• EXERCISE GOAL:
Scan the data below. Pull out each line where "BEEF" occurs.

• Collected data:
Calculated properties

InCd$_{5}$Mn in P1, no. 1, (2$\bar{1}$0) slab by r²SCAN → specific surface energy 0.4 J/m^2
Be$_{2}$CdMgS$_{4}$ in I$\bar{4}$, no. 82, point defect P$_{S}$ by r2SCAN, against HSE06's band edges → donor level below the CBM 2.99 eV, E$_{A}$ − E$_{V}$ 1.61 eV, depth of the defect's deepest level from the nearer band edge 1.61 eV, photon energy at the acceptor emission maximum 2.10 eV, classical capture barrier 2.33 eV
cubic As4 Lu1 Sc3 in #221 by r²SCAN → formation energy -1.6 eV atom⁻¹
forsterite (dimagnesium silicate), point defect Br$_{O}$ by the study of a defect in HSE06 (with r2SCAN's lattice and size correction) → ionisation energy of the Br donor (E$_{CBM}$ − E$_{D}$) from HSE06 1.15 eV, HSE06 defect acceptor level above the VBM 5.56 eV, depth of the deepest CTL from the closest band edge (HSE06 hybrid functional) 1.15 eV
NiBe (nickel beryllide) in Cmcm, no. 63 by r²SCAN → net spin moment 0.0 μ_B/atom
Zn2Al in I4/mmm, (109) surface, slab: large by BEEF-vdW, on RPBE's structures (remark: relaxed again to a volume 8% larger than its try's) → ΔE$_{ads}$ of Cl* (DFT, BEEF-vdW) -1.34 eV
Al$_{16}$Zn$_{8}$MnW$_{6}$V in P2/m, no. 10, (001) slab by RPBE → RPBE ΔE$_{ads}$(*H) -0.50 eV
GaMnN$_{2}$ in I$\bar{4}$2d, no. 122, neutral point defect V$_{Ga}$ by r²SCAN → change in net spin moment caused by a single vacancy 0.05 μ_B
BiNbO4 in C2/c by r²SCAN → formation energy -2.3 eV atom⁻¹
Ag$_{2}$SiS$_{3}$ in Cmc2$_{1}$, no. 36 by HSE06 → calculated band gap E$_{g}$ 2.3 eV
Sc4C3 in R-3m by HSE06 → calculated minimum direct band gap 0.69 eV
CdMgSiS$_{4}$ in I$\bar{4}$, no. 82 by GW (G0W0@r2SCAN) → calculated band gap E$_{g}$ 4.6 eV
Pd$_{4}$IrCo$_{4}$ in I4/mmm, no. 139 by r²SCAN → calculated density 11.89 g cm⁻³, energy relative to competing phases 34 meV/atom, energy of cohesion 4.70 eV atom⁻¹, Fermi-level density of states 0.83 per eV per atom
CdGe$_{2}$O$_{5}$ in Pbam, no. 55 by r²SCAN → calculated density 6.53 g cm⁻³, energy relative to competing phases 7 meV/atom, energy of cohesion 4.58 eV atom⁻¹
Zn$_{3}$(BO$_{3}$)$_{2}$ (trizinc diborate) in Pnnm, no. 58 by r²SCAN → hydrogenic donor binding energy 57.7 meV, effective donor Bohr radius a$_{D}$ 11.0 Å, effective static dielectric constant seen by a point charge 11.5
geikielite (MgTiO3) in R-3, ion: Cu, by: interstitial, directions: 1 by HSE06 (on a learned potential's structures, which DFT didn't relax again where its forces were small, with any size correction from that potential's own relaxations, and in HSE06's lattice) → HSE06-calculated migration energy E$_{m}$ of Cu_i along the easiest route 1.75 eV
CoFeMnSb in P2$_{1}$/m, no. 11 by r²SCAN → largest site-resolved magnetic moment 3.58 μ_B, saturation magnetization 1.64 T, abs(P(E$_{F}$)) 45 %, min(E$_{non}$-FM) − E$_{FM}$ 12 meV per magnetic atom
half-Heusler PbPtHf by HSE06 → calculated band gap E$_{g}$ 1.0 eV
V5Mn4Fe2 in I4/mmm, (001) surface by r²SCAN → WF 4.0 eV
Zr$_{2}$AcN$_{3}$ in P6$_{3}$mc, no. 186 by r²SCAN → calculated band gap E$_{g}$ 0.0 eV
Ta2WB2 in P4/mbm, (111) surface by r²SCAN → WF 4.6 eV
NaSr2YRu4Si4 in P4/mmm by r²SCAN → shear modulus μ 36 GPa, Young's modulus of elasticity 85 GPa
NaFe$_{2}$AsO$_{12}$S$_{2}$ in P$\bar{1}$, no. 2 by r2SCAN+rVV10 → net spin moment 0.0 μ_B/atom
Sc$_{2}$CaSr$_{2}$O$_{6}$ in I4/mmm, no. 139 by r²SCAN → volume per atom 14 Å^3/atom
Ti$_{3}$Mg$_{4}$O$_{10}$ in C2, no. 5 by r²SCAN → net spin moment 0.0 μ_B/atom
Sc$_{2}$PS in R$\bar{3}$m, no. 166, (10$\bar{1}$4) slab, slab: large by the study of adsorption in BEEF-vdW (on RPBE's structures) → σ$_{BEEF}$-vdW(ΔE$_{ads}$(H)) 0.23 eV, σ(E$_{ads}$) of CO from the BEEF-vdW ensemble 0.15 eV, standard deviation of E$_{ads}$(H) − E$_{ads}$(CO) over the BEEF-vdW ensemble 0.14 eV
Zr$_{9}$O$_{2}$N$_{4}$ in P$\bar{3}$c1, no. 165 by r²SCAN → volume per atom 14 Å^3/atom
Sc5Te6Se2 in C2/m by GGA-PBEsol → net spin moment 0.0 μ_B/atom
Pb$_{2}$Zr$_{3}$C$_{2}$ in R$\bar{3}$m, no. 166, (0001) slab by r²SCAN → WF 4.9 eV
Sr$_{10}$As$_{2}$Se$_{7}$ in P2$_{1}$/c, no. 14 by r²SCAN → calculated density 4.32 g cm⁻³, energy relative to competing phases 22 meV/atom, energy of cohesion 4.27 eV atom⁻¹
InBH$_{4}$ in F$\bar{4}$3m, no. 216 by r2SCAN+rVV10 → volume per atom 12 Å^3/atom
Co$_{3}$W$_{2}$Si Laves phase, (0001) slab by r²SCAN → specific surface energy 2.9 J/m^2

• WORKED SOLUTION:
Zn2Al in I4/mmm, (109) surface, slab: large by BEEF-vdW, on RPBE's structures (remark: relaxed again to a volume 8% larger than its try's) → ΔE$_{ads}$ of Cl* (DFT, BEEF-vdW) -1.34 eV
Sc$_{2}$PS in R$\bar{3}$m, no. 166, (10$\bar{1}$4) slab, slab: large by the study of adsorption in BEEF-vdW (on RPBE's structures) → σ$_{BEEF}$-vdW(ΔE$_{ads}$(H)) 0.23 eV, σ(E$_{ads}$) of CO from the BEEF-vdW ensemble 0.15 eV, standard deviation of E$_{ads}$(H) − E$_{ads}$(CO) over the BEEF-vdW ensemble 0.14 eV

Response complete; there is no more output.